● **Assigned task**: The reply must consist of the entire listing, reproduced exactly.

● **Available records**:

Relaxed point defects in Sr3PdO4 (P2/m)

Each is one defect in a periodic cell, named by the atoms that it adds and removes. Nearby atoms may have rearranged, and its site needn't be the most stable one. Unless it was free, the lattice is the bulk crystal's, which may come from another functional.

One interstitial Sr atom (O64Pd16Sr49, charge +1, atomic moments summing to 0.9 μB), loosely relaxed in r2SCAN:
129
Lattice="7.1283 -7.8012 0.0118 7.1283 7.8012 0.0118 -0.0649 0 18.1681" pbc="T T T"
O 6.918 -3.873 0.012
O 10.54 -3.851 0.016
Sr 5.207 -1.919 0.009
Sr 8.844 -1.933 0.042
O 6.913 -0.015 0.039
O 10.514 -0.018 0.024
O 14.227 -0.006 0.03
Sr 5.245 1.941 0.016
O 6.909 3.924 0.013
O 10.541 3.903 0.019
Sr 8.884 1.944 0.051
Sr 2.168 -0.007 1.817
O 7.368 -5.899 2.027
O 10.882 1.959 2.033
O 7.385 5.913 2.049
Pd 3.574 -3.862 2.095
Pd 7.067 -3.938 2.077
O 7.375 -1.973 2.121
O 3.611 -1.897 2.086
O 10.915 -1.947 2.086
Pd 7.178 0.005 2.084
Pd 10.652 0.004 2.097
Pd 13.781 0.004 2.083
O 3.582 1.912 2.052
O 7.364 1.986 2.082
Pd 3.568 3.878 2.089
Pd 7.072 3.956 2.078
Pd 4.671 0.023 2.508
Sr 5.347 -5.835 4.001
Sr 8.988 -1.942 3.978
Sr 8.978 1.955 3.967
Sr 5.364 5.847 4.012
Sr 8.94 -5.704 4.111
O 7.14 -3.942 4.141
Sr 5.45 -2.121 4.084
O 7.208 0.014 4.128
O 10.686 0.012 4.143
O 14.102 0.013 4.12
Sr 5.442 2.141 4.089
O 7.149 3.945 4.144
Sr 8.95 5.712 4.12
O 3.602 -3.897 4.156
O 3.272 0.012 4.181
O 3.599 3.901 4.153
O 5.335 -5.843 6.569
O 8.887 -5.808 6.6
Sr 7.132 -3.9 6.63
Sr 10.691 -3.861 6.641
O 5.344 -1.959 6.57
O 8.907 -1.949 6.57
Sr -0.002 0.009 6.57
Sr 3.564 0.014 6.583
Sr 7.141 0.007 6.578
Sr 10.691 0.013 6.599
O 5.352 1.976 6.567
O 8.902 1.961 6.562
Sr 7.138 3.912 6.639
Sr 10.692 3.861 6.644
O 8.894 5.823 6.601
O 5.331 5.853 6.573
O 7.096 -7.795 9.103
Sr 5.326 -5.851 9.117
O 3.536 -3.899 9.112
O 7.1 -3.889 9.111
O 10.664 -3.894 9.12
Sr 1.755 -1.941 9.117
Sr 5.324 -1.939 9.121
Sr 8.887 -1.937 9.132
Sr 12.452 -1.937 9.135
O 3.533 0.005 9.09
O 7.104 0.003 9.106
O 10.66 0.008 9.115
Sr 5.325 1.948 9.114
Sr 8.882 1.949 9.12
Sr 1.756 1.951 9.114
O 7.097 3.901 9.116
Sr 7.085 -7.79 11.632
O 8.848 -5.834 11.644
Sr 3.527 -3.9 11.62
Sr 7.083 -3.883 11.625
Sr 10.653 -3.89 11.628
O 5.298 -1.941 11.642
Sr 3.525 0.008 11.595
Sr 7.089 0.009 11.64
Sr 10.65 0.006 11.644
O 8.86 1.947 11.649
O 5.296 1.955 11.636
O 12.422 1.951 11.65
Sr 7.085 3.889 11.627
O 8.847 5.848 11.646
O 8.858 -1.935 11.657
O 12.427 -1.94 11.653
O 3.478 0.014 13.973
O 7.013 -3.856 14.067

● **Output for this exercise**:
Relaxed point defects in Sr3PdO4 (P2/m)

Each is one defect in a periodic cell, named by the atoms that it adds and removes. Nearby atoms may have rearranged, and its site needn't be the most stable one. Unless it was free, the lattice is the bulk crystal's, which may come from another functional.

One interstitial Sr atom (O64Pd16Sr49, charge +1, atomic moments summing to 0.9 μB), loosely relaxed in r2SCAN:
129
Lattice="7.1283 -7.8012 0.0118 7.1283 7.8012 0.0118 -0.0649 0 18.1681" pbc="T T T"
O 6.918 -3.873 0.012
O 10.54 -3.851 0.016
Sr 5.207 -1.919 0.009
Sr 8.844 -1.933 0.042
O 6.913 -0.015 0.039
O 10.514 -0.018 0.024
O 14.227 -0.006 0.03
Sr 5.245 1.941 0.016
O 6.909 3.924 0.013
O 10.541 3.903 0.019
Sr 8.884 1.944 0.051
Sr 2.168 -0.007 1.817
O 7.368 -5.899 2.027
O 10.882 1.959 2.033
O 7.385 5.913 2.049
Pd 3.574 -3.862 2.095
Pd 7.067 -3.938 2.077
O 7.375 -1.973 2.121
O 3.611 -1.897 2.086
O 10.915 -1.947 2.086
Pd 7.178 0.005 2.084
Pd 10.652 0.004 2.097
Pd 13.781 0.004 2.083
O 3.582 1.912 2.052
O 7.364 1.986 2.082
Pd 3.568 3.878 2.089
Pd 7.072 3.956 2.078
Pd 4.671 0.023 2.508
Sr 5.347 -5.835 4.001
Sr 8.988 -1.942 3.978
Sr 8.978 1.955 3.967
Sr 5.364 5.847 4.012
Sr 8.94 -5.704 4.111
O 7.14 -3.942 4.141
Sr 5.45 -2.121 4.084
O 7.208 0.014 4.128
O 10.686 0.012 4.143
O 14.102 0.013 4.12
Sr 5.442 2.141 4.089
O 7.149 3.945 4.144
Sr 8.95 5.712 4.12
O 3.602 -3.897 4.156
O 3.272 0.012 4.181
O 3.599 3.901 4.153
O 5.335 -5.843 6.569
O 8.887 -5.808 6.6
Sr 7.132 -3.9 6.63
Sr 10.691 -3.861 6.641
O 5.344 -1.959 6.57
O 8.907 -1.949 6.57
Sr -0.002 0.009 6.57
Sr 3.564 0.014 6.583
Sr 7.141 0.007 6.578
Sr 10.691 0.013 6.599
O 5.352 1.976 6.567
O 8.902 1.961 6.562
Sr 7.138 3.912 6.639
Sr 10.692 3.861 6.644
O 8.894 5.823 6.601
O 5.331 5.853 6.573
O 7.096 -7.795 9.103
Sr 5.326 -5.851 9.117
O 3.536 -3.899 9.112
O 7.1 -3.889 9.111
O 10.664 -3.894 9.12
Sr 1.755 -1.941 9.117
Sr 5.324 -1.939 9.121
Sr 8.887 -1.937 9.132
Sr 12.452 -1.937 9.135
O 3.533 0.005 9.09
O 7.104 0.003 9.106
O 10.66 0.008 9.115
Sr 5.325 1.948 9.114
Sr 8.882 1.949 9.12
Sr 1.756 1.951 9.114
O 7.097 3.901 9.116
Sr 7.085 -7.79 11.632
O 8.848 -5.834 11.644
Sr 3.527 -3.9 11.62
Sr 7.083 -3.883 11.625
Sr 10.653 -3.89 11.628
O 5.298 -1.941 11.642
Sr 3.525 0.008 11.595
Sr 7.089 0.009 11.64
Sr 10.65 0.006 11.644
O 8.86 1.947 11.649
O 5.296 1.955 11.636
O 12.422 1.951 11.65
Sr 7.085 3.889 11.627
O 8.847 5.848 11.646
O 8.858 -1.935 11.657
O 12.427 -1.94 11.653
O 3.478 0.014 13.973
O 7.013 -3.856 14.067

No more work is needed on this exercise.